WHAT TO PRODUCE:
Scan the records below for the line with "A: The defect formation energy is 1.08 eV." and the line with "Q: What does hybrid DFT (HSE06) give for a neutral Ga_P". Repeat those two lines and every line between them exactly, and nothing else.

--- EXTRACTED RECORDS Enclosed Below ---

Calculated properties

When UGeO4 (I41/a) is calculated with r²SCAN+U shifted to the HSE06 gap, the real part of the refractive index at 589 nm with the electric field perpendicular to c is 2.06 and the c-axis refractive index at 589 nm is 2.11.
When MnBrCl$_2$ (C2/m) is calculated with r²SCAN+U+rVV10 shifted to the HSE06 gap, the index of refraction at 589 nm along a principal axis tilted 40° from a is 2.01, the refractive index at 589 nm at 47° to the c axis is 2.75 and the RI at 589 nm (along b) is 3.08.
When CdBeTe$_2$ (Pmc2$_1$) is calculated with r²SCAN+rVV10, the formation energy is -0.45 eV/atom.
We ran DFT-r2SCAN on Ca$_2$AgWO$_6$ (P1) and found that its effective electron mass along a direction 17° from [010] is 1.7 m_0, its effective mass of electrons at an angle of 19° to the crystallographic a axis is 5.0 m_0 and its electron effective mass along a direction 7° from the reciprocal axis c* is 40 m_0.
When Rb$_2$K$_3$AuP$_2$ (P6$_3$/mmc) is calculated with r²SCAN+rVV10, the formation energy is -0.48 eV/atom.
We ran DFT-r2SCAN on SrMg3Ga (P21/m) and found that its ħω_p is 3.45 eV, its root-mean-square Fermi velocity is 5.09 ×10⁵ m/s, its ρ·λ is 22.9 ×10⁻¹⁶ Ω m², its lowest free-carrier plasma energy is 2.85 eV, its maximum plasma frequency is 4.14 eV and its product of resistivity and electron mean free path along the most favourable axis is 17.6 ×10⁻¹⁶ Ω m².
When CaAgZn$_3$ (I4mm) is calculated with DFT-r2SCAN, the electric field gradient V$_{zz}$ at Ca is 1.35 ×10²¹ V/m², the electric field gradient asymmetry η at the calcium nucleus is 0.00, the modulus of the calcium nuclear quadrupole coupling e²Qq/h is 1.33 MHz, the highest pure quadrupole resonance frequency of calcium is 0.285 MHz, the electric field gradient V$_{zz}$ at Ag is -4.05 ×10²¹ V/m² and the electric field gradient asymmetry η at the silver nucleus is 0.00.
When Hg$_2$TeS (R3m) is calculated with r²SCAN+rVV10, the density of states at the Fermi level with spin-orbit coupling is 0.04 per eV per atom.
When TmCr$_2$Si$_2$ (I4/mmm) is calculated with DFT-r2SCAN, the ε′(633 nm) is 9.5 and the ε″(633 nm) is 28.
We ran DFT-r2SCAN on Zr$_5$Zn$_4$Si$_4$ (I4/m) and found that its bulk modulus K is 128 GPa.
When Pb$_2$YUO$_8$ (Cmmm) is calculated with DFT-r2SCAN, the formation energy is -2.34 eV/atom.
We ran r²SCAN+rVV10 on Pu$_2$SnCl$_8$ (C2/m) and found that its electron effective mass for density of states calculations is 29 m_0, its effective density of states at the conduction band edge at 300 K is 4e+21 cm^-3, its gap to the next-higher conduction band in the same spin channel is 0.00 eV, its DOS effective mass m*$_{DOS}$ (holes) is 25 m_0, its valence-band effective DOS at 300 K is 3.2e+21 cm^-3 and its energy separation to the next valence band of the same spin is 0.00 eV.
We ran r²SCAN+rVV10 on Fr$_3$K(TeO$_3$)$_2$ (P$\bar{3}$m1) and found that its electric field gradient V$_{zz}$ at K is -0.76 ×10²¹ V/m², its electric field gradient asymmetry η at the potassium nucleus is 0.00, its modulus of the potassium nuclear quadrupole coupling e²Qq/h is 1.11 MHz, its highest pure quadrupole resonance frequency of potassium is 0.553 MHz, its electric field gradient V$_{zz}$ at Te is -36.9 ×10²¹ V/m² and its electric field gradient asymmetry η at the tellurium nucleus is 0.00.
When Li$_2$Mn$_3$SbO$_8$ (P$\bar{1}$) is calculated with r²SCAN+U, the depth of the other spin channel's band edge below the valence band maximum is 0.27 eV and the conduction band edge splitting ΔE$_c$ between spin channels is 0.03 eV.
We ran DFT-r2SCAN on SrRu$_4$As$_{12}$ skutterudite and found that its imaginary part of the dielectric constant due to interband transitions at 3 eV is 22 and its imaginary part of the dielectric constant due to interband transitions at 5 eV is 13.
When CdInAsS (R3m) is calculated with r²SCAN+rVV10, the average QTAIM atomic volume of Cd is 22.0 Å³, the average QTAIM atomic volume of In is 22.0 Å³, the average QTAIM atomic volume of As is 32.4 Å³ and the average QTAIM atomic volume of S is 30.3 Å³.
We ran DFT-r2SCAN on CaSbO$_2$I (P2$_1$/m) and found that its modulus of the antimony nuclear quadrupole coupling e²Qq/h is 427 MHz, its highest pure quadrupole resonance frequency of antimony is 121 MHz, its electric field gradient V$_{zz}$ at I is 12.6 ×10²¹ V/m², its electric field gradient asymmetry η at the iodine nucleus is 0.08, its modulus of the iodine nuclear quadrupole coupling e²Qq/h is 210 MHz and its highest pure quadrupole resonance frequency of iodine is 62.9 MHz.
We ran r²SCAN+rVV10 shifted to the HSE06 gap on Bi$_2$AlS$_4$Br (C2/m) and found that its n$_∞$ is 2.89, its optical permittivity ε$_{opt}$ is 8.34, its refractive index at 589 nm is 3.17, its Δn (long-wavelength limit) is 0.221, its optical birefringence at 589 nm is 0.266 and its energy at which direct absorption first reaches 1 per micrometre is 2.75 eV.
We ran r²SCAN+rVV10 on InSb2Se (Cm) and found that its absorptive part ε$_2$ of the interband dielectric function averaged from 800 to 2500 nm is 25.
When PbZnCoF6 (P-31c) is calculated with r²SCAN+U, the volume is 14.5 Å^3/atom.
When KEuPS$_4$ (P2$_1$/m) is calculated with DFT-HSE06, the calculated band gap is 2.14 eV.
We ran DFT-r2SCAN on Ti$_5$MnIr$_6$ (Immm) and found that its Ti 3d orbital occupancy per atom is 2.8, its mean energy of the filled titanium 3d states measured from the Fermi level is -3.09 eV, its Mn 3d orbital occupancy per atom is 5.5, its mean energy of the filled manganese 3d states measured from the Fermi level is -3.14 eV, its Ir 5d orbital occupancy per atom is 8.0 and its mean energy of the filled iridium 5d states measured from the Fermi level is -3.67 eV.
When Co$_5$Ga$_3$ (Cmmm) is calculated with DFT-r2SCAN, the unscreened Drude plasma frequency ħω_p is 4.84 eV, the minimum Drude plasma frequency over polarization directions is 4.54 eV, the position of the lowest plasmon resonance is 18.26 eV, the localized surface plasmon resonance quality factor −ε$_1$/ε$_2$ at 633 nm is 0.35, the α$_s$ (opaque sample) is 40 % and the luminous transmittance of a 10 nm thick film is 32 %.
We ran DFT-r2SCAN on SrN$_2$ (P4$_2$/mnm) and found that its volume is 16.7 Å^3/atom.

Computed values

When Tl2ScPaSe4 (space group P2/m) is calculated with r2SCAN+rVV10, the Sc–Se nearest-neighbor distance is 2.75 Å, the Pa–Se nearest-neighbor distance is 2.85 Å and the Tl–Se nearest-neighbor distance is 3.23 Å.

Calculated properties

Q: What does DFT-PBEsol give for a neutral Rh-on-Ir antisite (next to 9 Ir and 3 Rh) in Ir4Rh [R-3m] (35-atom cell, Rh-rich)?
A: The defect formation energy is -0.06 eV.

Q: What does DFT-PBEsol give for a neutral P-on-As antisite (next to 5 Al and 1 Ga) in GaAl6P3As4 [P-1] (28-atom cell, from the pure elements)?
A: The defect formation energy is -0.23 eV.

Q: What does mBEEF give for a neutral V_Zn center in Ba2Zn2AsSbF2 [P4mm, no. 99] (32-atom cell, μ_i = μ_i(pure element)) (remark: doubtful: it includes the strain energy of another functional's geometry)?
A: The defect formation energy is 1.19 eV.

Task: estimate the DFT (r2SCAN) result for a neutral Ta_Ti center in TiTaNb2C3 [R3m, no. 160] (28-atom cell, μ_i = μ_i(pure element)).
Answer: defect formation energy 0.35 eV

Q: What does DFT (r2SCAN) give for a neutral Sr_Si center in cubic perovskite SrSiO3 (40-atom cell, μ_i = μ_i(pure element)) (remark: doubtful)?
A: The defect formation energy is 8.32 eV.

Q: What does DFT-PBEsol give for a neutral Sb_P center (site 1 of 2) in Ga7P2Sb5 [Cm, no. 8] (42-atom cell, μ_i = μ_i(pure element))?
A: The defect formation energy is 0.11 eV.

Task: estimate the DFT-PBEsol result for a neutral V_Si center (next to 2 Ge and 2 Si) in GeSi2 [P2/m, no. 10] (48-atom host supercell, Ge-rich regime).
Answer: defect formation energy 2.92 eV

Task: estimate the MS2 result for a neutral Ni_Pd center in TiPdNiSn [F-43m, no. 216] (32-atom cell, μ_i = μ_i(pure element)) (remark: doubtful: it includes the strain energy of another functional's geometry).
Answer: defect formation energy 0.37 eV

Task: estimate the MS-B86bl result for a neutral Se_Au center (6-fold site) in ScAuOSe [P2_1, no. 4] (32-atom cell, μ_i = μ_i(pure element)) (remark: doubtful: it includes the strain energy of another functional's geometry).
Answer: defect formation energy 0.46 eV

Q: What does DFT (r2SCAN) give for a neutral C interstitial in Co3Ni5 [P2/m] (32-atom cell, Ni-rich)?
A: The defect formation energy is 1.08 eV.

Q: What does hybrid DFT (HSE06) give for a neutral Ga_P center (site 2 of 3) in In5GaP3As3 [Pm, no. 6] (24-atom cell, μ_i = μ_i(pure element)) (remark: doubtful: it includes the strain energy of another functional's geometry)?
A: The defect formation energy is 2.44 eV.

Q: What does hybrid DFT (HSE06) give for a neutral V_Se center (site 1 of 2) in Cu2ZnSiSe3Te [Cm, no. 8] (32-atom cell, μ_i = μ_i(pure element)) (remark: doubtful: it includes the strain energy of another functional's geometry)?
A: The defect formation energy is 2.74 eV.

--- End of Enclosed EXTRACTED RECORDS ---

RESPONSE TO THIS EXERCISE:
A: The defect formation energy is 1.08 eV.

Q: What does hybrid DFT (HSE06) give for a neutral Ga_P center (site 2 of 3) in In5GaP3As3 [Pm, no. 6] (24-atom cell, μ_i = μ_i(pure element)) (remark: doubtful: it includes the strain energy of another functional's geometry)?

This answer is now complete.